Problem requirements: Below are some records. Say how many of their lines contain the string "consumes", and give nothing but the number.

Records from a collection:
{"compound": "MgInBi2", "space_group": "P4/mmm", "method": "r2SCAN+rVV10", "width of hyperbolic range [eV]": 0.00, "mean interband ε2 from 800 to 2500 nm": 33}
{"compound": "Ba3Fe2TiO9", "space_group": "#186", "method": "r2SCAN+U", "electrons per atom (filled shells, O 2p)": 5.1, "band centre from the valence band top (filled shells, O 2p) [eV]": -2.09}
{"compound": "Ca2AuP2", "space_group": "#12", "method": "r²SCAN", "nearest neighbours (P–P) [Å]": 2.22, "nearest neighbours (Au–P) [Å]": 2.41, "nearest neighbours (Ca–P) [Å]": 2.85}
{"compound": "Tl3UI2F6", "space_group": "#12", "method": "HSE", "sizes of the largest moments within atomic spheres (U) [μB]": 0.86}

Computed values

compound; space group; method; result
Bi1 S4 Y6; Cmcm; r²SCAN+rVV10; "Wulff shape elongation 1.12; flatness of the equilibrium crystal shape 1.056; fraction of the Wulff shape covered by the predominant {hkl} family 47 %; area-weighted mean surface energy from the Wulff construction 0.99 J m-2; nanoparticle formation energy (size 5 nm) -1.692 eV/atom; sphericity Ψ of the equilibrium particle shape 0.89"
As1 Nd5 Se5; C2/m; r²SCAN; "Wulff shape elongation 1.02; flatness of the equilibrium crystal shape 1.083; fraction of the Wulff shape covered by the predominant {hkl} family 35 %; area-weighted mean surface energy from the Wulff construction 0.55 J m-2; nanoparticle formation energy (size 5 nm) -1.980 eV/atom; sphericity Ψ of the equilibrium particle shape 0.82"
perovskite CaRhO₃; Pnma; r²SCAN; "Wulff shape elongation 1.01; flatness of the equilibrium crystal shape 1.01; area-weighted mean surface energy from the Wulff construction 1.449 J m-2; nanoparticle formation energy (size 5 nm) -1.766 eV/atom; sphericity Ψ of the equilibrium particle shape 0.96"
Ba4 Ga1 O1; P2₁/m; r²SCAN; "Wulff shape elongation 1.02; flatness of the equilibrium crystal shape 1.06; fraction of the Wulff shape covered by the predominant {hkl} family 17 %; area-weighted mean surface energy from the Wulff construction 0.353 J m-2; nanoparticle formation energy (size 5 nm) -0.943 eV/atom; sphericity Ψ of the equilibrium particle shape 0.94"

---

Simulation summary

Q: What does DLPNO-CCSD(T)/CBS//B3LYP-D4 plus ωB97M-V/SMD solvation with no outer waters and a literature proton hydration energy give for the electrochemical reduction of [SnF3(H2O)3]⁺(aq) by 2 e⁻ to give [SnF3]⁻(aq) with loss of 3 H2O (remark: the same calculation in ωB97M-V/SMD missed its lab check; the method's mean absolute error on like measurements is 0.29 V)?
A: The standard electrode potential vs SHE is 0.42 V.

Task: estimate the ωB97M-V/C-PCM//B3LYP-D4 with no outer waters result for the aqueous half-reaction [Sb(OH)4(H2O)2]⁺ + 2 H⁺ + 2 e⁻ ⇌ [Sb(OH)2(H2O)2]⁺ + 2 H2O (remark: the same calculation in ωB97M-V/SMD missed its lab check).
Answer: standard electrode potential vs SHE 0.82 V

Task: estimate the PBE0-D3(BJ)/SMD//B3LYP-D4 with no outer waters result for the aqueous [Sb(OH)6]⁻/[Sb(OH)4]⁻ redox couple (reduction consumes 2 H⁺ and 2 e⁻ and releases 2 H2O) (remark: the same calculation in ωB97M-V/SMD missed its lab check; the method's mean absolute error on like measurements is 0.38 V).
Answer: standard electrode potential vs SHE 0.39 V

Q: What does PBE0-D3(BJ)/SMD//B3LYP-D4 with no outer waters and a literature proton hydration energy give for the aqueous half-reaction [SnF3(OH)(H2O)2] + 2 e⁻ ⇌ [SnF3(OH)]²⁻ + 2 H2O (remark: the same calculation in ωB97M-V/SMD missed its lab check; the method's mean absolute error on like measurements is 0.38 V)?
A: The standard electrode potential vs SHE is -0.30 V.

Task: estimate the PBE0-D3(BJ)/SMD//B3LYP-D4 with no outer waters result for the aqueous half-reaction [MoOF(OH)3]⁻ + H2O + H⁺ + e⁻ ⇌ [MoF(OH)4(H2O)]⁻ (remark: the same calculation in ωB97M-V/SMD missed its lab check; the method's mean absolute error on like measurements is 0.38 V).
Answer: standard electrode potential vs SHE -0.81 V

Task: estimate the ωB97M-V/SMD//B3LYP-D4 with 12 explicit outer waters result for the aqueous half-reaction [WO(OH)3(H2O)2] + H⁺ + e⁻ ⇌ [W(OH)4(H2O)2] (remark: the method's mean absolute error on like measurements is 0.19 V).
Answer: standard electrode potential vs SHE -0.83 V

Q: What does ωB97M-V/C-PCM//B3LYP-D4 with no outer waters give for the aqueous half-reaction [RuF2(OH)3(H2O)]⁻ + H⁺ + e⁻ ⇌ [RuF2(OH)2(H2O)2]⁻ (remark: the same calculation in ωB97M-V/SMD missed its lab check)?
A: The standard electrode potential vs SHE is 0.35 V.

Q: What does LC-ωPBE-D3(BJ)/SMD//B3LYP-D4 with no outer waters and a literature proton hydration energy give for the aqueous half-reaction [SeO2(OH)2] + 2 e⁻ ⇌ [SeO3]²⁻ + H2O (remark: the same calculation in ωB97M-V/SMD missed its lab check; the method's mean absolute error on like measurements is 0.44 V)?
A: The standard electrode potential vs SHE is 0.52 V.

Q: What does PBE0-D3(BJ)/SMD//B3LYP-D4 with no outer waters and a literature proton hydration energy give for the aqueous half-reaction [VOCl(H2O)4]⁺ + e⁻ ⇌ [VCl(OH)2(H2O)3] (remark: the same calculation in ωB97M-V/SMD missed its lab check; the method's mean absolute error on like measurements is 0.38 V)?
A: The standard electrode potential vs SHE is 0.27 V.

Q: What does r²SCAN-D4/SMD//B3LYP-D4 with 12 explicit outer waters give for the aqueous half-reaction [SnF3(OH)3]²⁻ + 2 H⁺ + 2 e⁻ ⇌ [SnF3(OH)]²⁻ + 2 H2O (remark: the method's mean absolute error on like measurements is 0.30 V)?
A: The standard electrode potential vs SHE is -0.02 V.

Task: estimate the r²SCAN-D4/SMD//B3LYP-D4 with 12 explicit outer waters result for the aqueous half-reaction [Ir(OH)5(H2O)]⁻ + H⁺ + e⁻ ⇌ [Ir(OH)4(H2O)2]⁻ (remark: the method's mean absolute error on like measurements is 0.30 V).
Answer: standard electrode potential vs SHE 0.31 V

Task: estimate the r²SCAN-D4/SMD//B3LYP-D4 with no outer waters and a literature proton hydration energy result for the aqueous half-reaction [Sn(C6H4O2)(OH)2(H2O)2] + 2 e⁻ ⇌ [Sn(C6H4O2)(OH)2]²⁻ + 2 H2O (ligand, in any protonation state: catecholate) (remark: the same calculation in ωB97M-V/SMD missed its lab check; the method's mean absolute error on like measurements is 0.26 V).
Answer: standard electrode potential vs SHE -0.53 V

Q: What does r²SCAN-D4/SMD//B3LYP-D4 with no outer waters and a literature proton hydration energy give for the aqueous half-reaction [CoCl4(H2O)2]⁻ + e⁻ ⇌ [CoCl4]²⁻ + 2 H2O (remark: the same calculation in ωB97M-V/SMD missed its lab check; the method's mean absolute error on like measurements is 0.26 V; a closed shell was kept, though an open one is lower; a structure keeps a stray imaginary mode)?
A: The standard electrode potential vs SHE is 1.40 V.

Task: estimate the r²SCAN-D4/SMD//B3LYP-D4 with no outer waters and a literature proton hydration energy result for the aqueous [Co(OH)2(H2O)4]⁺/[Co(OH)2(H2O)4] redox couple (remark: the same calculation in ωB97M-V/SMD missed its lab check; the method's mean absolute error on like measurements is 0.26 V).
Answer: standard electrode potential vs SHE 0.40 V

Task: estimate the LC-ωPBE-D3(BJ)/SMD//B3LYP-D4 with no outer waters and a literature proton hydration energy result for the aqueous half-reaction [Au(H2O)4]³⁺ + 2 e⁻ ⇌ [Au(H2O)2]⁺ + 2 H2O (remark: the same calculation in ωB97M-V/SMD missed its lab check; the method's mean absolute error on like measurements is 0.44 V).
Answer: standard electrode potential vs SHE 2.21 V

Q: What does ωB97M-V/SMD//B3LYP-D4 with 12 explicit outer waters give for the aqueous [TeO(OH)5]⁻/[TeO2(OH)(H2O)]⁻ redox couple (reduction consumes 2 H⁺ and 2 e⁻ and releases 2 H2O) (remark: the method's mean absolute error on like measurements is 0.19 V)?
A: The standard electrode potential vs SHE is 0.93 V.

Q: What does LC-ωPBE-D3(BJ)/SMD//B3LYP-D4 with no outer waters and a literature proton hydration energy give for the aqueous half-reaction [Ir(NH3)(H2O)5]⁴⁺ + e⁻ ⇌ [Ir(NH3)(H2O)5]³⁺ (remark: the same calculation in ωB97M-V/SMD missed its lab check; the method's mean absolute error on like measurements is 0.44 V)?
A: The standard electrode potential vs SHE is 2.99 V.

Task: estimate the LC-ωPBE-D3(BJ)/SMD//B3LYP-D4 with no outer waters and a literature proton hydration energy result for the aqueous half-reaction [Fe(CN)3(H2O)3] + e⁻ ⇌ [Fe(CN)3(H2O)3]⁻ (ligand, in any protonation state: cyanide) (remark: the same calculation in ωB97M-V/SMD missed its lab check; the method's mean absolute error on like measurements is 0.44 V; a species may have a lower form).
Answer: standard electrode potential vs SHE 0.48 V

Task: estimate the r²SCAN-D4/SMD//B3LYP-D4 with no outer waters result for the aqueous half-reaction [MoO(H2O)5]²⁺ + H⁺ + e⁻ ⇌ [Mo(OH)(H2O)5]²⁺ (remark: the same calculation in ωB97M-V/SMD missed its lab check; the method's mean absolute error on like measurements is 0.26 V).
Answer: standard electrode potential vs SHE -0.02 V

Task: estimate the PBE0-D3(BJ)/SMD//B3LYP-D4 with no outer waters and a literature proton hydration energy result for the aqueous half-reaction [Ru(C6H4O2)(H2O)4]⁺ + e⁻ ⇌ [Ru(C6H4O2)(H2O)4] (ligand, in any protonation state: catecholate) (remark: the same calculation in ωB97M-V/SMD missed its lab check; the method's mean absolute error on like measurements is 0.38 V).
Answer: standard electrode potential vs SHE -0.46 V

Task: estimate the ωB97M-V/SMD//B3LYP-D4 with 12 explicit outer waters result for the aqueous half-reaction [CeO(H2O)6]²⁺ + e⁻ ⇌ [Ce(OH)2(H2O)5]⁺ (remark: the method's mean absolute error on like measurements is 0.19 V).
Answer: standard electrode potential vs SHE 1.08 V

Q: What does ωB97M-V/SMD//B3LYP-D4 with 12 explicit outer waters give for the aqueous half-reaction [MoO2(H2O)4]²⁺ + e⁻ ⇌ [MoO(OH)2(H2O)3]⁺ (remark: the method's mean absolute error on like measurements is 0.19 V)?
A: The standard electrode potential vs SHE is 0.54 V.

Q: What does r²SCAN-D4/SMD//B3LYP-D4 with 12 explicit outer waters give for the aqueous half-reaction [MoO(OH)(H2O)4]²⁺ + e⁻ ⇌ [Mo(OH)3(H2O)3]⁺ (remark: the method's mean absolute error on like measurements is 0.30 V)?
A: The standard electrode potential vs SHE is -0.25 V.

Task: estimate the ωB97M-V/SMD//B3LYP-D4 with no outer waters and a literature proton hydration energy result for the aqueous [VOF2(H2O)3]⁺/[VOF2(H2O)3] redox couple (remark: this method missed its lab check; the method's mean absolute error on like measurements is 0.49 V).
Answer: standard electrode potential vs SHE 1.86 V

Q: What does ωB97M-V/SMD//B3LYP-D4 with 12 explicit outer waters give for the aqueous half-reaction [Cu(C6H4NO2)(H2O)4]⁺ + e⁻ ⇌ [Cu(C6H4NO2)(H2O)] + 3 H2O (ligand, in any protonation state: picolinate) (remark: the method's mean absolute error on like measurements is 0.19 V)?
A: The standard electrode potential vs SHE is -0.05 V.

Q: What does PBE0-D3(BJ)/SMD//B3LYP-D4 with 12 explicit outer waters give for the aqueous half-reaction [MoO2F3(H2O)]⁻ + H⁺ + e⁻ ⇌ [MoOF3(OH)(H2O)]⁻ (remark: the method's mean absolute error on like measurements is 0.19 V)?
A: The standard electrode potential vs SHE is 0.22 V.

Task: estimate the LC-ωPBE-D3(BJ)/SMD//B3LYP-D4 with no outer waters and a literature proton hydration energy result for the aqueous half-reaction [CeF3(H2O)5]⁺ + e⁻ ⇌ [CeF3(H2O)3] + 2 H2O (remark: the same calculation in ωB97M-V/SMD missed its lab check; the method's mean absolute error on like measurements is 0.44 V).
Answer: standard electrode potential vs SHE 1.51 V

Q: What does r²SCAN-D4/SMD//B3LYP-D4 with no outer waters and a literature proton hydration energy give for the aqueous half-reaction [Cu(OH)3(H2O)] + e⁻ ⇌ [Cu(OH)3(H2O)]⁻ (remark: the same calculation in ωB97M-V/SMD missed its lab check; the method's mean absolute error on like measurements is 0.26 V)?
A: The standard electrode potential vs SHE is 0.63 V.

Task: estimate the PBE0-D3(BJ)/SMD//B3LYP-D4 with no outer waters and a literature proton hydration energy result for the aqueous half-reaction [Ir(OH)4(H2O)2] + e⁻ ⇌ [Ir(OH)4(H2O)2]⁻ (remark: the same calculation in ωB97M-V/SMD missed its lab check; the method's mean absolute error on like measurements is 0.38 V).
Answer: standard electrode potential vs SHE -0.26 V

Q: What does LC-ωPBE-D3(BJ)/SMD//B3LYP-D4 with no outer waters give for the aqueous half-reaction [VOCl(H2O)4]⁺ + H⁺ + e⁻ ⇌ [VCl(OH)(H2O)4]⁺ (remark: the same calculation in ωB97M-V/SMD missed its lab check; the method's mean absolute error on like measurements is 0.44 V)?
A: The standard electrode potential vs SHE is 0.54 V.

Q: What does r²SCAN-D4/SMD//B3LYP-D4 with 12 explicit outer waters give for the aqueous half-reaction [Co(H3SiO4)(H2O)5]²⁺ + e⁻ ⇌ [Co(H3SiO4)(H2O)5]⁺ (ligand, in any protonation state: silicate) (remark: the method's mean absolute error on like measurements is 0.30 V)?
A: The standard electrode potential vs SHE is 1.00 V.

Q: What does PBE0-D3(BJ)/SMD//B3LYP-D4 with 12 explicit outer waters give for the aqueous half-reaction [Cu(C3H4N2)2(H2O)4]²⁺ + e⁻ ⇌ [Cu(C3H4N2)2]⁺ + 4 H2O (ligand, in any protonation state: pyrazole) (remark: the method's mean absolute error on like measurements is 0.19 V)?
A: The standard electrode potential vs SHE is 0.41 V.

Result for this task: 2